## Your task
Once you find the line with "surface reaction cyclo[C(CCH₃)CCHCHCH]*" in the entries below, return exactly every line from it through the line with "reaction SiH3N(CH3)2* →".

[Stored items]
========================================

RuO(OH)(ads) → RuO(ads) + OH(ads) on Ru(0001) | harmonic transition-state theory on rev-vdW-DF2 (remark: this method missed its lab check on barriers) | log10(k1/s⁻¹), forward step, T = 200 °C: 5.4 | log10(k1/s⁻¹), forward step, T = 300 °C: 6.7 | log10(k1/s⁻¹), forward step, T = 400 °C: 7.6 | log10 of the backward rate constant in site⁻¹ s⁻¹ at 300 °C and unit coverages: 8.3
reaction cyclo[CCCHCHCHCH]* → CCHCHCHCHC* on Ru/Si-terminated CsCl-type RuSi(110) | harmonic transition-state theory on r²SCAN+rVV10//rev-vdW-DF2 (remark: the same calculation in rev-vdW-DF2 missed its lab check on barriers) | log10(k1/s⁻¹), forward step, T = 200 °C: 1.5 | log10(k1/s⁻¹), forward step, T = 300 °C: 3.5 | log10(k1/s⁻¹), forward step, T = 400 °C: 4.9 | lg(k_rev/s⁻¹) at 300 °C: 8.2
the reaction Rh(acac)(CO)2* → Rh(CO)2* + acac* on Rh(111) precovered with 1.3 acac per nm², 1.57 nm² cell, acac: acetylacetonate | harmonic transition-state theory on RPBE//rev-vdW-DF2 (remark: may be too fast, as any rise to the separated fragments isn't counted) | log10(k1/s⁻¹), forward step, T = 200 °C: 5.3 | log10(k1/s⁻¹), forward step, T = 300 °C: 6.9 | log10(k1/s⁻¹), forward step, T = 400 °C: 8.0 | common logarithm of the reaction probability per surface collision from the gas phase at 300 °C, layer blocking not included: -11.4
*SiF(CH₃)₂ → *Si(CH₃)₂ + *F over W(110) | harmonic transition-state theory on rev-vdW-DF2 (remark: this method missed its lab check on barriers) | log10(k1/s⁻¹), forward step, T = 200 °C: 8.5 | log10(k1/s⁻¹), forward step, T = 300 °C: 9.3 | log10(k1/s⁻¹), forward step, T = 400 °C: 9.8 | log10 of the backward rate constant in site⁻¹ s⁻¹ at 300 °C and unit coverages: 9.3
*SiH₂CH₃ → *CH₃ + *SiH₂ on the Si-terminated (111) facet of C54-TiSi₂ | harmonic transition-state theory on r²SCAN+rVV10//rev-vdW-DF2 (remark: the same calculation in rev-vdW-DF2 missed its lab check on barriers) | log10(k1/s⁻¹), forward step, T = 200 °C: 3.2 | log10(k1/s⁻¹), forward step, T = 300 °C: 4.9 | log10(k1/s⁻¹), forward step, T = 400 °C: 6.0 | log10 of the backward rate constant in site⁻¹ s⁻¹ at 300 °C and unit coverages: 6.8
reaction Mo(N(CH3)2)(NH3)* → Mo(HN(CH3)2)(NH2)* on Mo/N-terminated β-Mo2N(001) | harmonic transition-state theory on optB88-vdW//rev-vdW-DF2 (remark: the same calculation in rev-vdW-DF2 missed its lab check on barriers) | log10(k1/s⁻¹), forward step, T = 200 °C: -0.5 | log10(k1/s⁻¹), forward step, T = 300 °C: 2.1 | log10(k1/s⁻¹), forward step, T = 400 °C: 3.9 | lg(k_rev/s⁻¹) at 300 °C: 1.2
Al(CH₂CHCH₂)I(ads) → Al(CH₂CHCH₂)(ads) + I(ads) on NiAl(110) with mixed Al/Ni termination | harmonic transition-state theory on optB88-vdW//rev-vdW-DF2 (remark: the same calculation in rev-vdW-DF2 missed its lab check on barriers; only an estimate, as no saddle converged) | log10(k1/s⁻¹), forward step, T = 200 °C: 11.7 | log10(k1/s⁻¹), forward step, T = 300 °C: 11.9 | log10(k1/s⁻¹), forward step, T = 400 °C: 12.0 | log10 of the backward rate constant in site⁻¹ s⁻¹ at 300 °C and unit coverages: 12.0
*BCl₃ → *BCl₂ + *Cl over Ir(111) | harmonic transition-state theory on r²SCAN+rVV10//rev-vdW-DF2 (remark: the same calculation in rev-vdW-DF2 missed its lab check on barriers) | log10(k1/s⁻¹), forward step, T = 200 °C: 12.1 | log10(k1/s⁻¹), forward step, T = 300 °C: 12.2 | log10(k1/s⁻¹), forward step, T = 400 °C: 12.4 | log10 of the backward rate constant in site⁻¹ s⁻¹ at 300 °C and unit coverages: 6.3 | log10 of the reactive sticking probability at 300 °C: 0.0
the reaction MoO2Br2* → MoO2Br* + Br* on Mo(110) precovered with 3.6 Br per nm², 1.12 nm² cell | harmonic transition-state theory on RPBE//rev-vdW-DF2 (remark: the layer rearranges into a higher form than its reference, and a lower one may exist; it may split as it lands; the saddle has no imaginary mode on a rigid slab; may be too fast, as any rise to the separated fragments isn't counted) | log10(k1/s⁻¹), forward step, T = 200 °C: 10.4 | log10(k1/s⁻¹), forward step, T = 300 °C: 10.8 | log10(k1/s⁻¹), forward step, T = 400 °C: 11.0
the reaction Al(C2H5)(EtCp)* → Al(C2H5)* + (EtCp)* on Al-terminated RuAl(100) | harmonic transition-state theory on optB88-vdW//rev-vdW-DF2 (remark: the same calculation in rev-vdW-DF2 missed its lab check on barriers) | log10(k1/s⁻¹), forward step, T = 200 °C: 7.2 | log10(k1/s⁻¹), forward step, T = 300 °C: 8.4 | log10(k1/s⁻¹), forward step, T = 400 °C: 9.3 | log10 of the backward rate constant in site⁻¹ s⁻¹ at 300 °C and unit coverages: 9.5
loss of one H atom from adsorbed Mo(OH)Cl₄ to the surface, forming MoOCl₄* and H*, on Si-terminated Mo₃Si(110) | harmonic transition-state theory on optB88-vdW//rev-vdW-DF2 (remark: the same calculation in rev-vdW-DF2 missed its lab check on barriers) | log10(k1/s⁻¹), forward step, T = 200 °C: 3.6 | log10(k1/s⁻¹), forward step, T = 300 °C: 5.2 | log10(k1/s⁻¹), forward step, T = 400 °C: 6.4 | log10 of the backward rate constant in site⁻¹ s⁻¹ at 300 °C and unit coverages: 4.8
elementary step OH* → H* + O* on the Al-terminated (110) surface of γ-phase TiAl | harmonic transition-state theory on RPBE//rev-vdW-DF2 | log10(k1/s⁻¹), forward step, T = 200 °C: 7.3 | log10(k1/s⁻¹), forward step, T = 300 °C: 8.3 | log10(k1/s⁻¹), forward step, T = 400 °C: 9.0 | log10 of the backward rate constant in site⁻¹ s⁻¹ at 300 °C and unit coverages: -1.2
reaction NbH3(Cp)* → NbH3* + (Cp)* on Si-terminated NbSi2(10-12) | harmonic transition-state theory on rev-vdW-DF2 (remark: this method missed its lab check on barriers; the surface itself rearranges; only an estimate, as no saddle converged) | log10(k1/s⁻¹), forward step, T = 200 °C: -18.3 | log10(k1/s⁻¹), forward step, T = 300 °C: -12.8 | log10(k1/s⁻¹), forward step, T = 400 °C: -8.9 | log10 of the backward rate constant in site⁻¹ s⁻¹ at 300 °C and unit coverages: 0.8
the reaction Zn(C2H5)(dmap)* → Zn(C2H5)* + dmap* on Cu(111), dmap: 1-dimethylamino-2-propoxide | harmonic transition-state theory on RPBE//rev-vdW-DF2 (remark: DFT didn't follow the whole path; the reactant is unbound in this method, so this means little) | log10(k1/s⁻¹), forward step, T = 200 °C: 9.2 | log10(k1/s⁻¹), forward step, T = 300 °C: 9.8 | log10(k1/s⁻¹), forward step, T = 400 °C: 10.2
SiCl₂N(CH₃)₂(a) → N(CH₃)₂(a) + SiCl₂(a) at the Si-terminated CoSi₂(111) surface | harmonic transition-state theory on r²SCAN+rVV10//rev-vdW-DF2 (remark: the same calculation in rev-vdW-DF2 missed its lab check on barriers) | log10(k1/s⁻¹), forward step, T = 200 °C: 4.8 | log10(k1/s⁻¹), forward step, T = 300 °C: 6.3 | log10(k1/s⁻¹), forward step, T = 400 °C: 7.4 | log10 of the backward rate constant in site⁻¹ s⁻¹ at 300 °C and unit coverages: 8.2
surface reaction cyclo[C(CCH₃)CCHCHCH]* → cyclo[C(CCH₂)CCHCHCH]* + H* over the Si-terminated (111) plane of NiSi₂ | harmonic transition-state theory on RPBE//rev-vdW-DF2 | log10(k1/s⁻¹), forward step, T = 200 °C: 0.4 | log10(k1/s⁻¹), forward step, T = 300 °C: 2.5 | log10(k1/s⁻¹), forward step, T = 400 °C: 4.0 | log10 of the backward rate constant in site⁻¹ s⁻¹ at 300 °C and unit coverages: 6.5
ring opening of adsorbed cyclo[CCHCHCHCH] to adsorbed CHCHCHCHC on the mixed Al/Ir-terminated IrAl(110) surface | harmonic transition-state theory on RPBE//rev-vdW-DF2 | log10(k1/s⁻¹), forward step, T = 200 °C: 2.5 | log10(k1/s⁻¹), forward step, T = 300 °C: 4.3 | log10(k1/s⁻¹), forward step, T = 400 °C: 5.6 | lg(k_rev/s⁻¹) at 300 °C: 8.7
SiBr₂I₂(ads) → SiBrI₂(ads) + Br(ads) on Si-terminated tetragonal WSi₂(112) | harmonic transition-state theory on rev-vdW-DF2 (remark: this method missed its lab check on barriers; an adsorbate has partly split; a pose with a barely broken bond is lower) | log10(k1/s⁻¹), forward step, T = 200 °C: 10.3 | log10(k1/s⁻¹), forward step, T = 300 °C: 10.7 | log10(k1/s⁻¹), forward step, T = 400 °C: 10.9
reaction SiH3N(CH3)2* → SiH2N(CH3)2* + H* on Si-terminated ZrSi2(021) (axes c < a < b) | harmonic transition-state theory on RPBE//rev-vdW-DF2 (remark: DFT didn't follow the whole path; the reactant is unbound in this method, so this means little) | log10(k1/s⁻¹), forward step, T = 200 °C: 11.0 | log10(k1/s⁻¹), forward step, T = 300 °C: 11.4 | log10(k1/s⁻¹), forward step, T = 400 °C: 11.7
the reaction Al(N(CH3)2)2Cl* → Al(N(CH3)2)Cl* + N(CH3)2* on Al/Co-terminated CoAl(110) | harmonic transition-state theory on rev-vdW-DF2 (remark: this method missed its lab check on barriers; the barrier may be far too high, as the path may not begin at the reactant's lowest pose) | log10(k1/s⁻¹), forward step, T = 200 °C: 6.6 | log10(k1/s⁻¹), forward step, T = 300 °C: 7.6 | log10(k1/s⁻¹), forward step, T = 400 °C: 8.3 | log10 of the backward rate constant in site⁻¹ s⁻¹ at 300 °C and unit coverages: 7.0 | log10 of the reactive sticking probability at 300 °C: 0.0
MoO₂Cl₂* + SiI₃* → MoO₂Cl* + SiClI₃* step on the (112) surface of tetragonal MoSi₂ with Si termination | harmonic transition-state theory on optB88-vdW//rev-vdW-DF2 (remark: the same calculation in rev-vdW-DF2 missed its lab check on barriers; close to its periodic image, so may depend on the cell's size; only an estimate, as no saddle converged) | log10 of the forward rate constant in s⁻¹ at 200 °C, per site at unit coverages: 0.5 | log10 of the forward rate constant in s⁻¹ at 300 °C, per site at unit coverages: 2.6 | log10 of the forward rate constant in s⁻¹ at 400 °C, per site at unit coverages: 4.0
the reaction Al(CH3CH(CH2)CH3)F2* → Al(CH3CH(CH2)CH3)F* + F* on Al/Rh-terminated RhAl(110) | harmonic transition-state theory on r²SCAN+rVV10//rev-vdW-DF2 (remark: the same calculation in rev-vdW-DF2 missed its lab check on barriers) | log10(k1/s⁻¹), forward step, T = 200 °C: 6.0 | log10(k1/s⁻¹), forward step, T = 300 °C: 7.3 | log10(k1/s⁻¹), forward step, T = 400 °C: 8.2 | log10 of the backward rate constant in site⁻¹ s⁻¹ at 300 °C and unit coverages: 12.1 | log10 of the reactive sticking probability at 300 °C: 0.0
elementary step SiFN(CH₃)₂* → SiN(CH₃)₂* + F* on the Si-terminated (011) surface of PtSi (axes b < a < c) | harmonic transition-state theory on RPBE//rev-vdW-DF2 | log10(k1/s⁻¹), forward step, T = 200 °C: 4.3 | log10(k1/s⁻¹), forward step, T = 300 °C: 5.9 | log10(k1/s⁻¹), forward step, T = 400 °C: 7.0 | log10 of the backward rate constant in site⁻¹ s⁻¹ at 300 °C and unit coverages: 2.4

========================================

## Result
surface reaction cyclo[C(CCH₃)CCHCHCH]* → cyclo[C(CCH₂)CCHCHCH]* + H* over the Si-terminated (111) plane of NiSi₂ | harmonic transition-state theory on RPBE//rev-vdW-DF2 | log10(k1/s⁻¹), forward step, T = 200 °C: 0.4 | log10(k1/s⁻¹), forward step, T = 300 °C: 2.5 | log10(k1/s⁻¹), forward step, T = 400 °C: 4.0 | log10 of the backward rate constant in site⁻¹ s⁻¹ at 300 °C and unit coverages: 6.5
ring opening of adsorbed cyclo[CCHCHCHCH] to adsorbed CHCHCHCHC on the mixed Al/Ir-terminated IrAl(110) surface | harmonic transition-state theory on RPBE//rev-vdW-DF2 | log10(k1/s⁻¹), forward step, T = 200 °C: 2.5 | log10(k1/s⁻¹), forward step, T = 300 °C: 4.3 | log10(k1/s⁻¹), forward step, T = 400 °C: 5.6 | lg(k_rev/s⁻¹) at 300 °C: 8.7
SiBr₂I₂(ads) → SiBrI₂(ads) + Br(ads) on Si-terminated tetragonal WSi₂(112) | harmonic transition-state theory on rev-vdW-DF2 (remark: this method missed its lab check on barriers; an adsorbate has partly split; a pose with a barely broken bond is lower) | log10(k1/s⁻¹), forward step, T = 200 °C: 10.3 | log10(k1/s⁻¹), forward step, T = 300 °C: 10.7 | log10(k1/s⁻¹), forward step, T = 400 °C: 10.9
reaction SiH3N(CH3)2* → SiH2N(CH3)2* + H* on Si-terminated ZrSi2(021) (axes c < a < b) | harmonic transition-state theory on RPBE//rev-vdW-DF2 (remark: DFT didn't follow the whole path; the reactant is unbound in this method, so this means little) | log10(k1/s⁻¹), forward step, T = 200 °C: 11.0 | log10(k1/s⁻¹), forward step, T = 300 °C: 11.4 | log10(k1/s⁻¹), forward step, T = 400 °C: 11.7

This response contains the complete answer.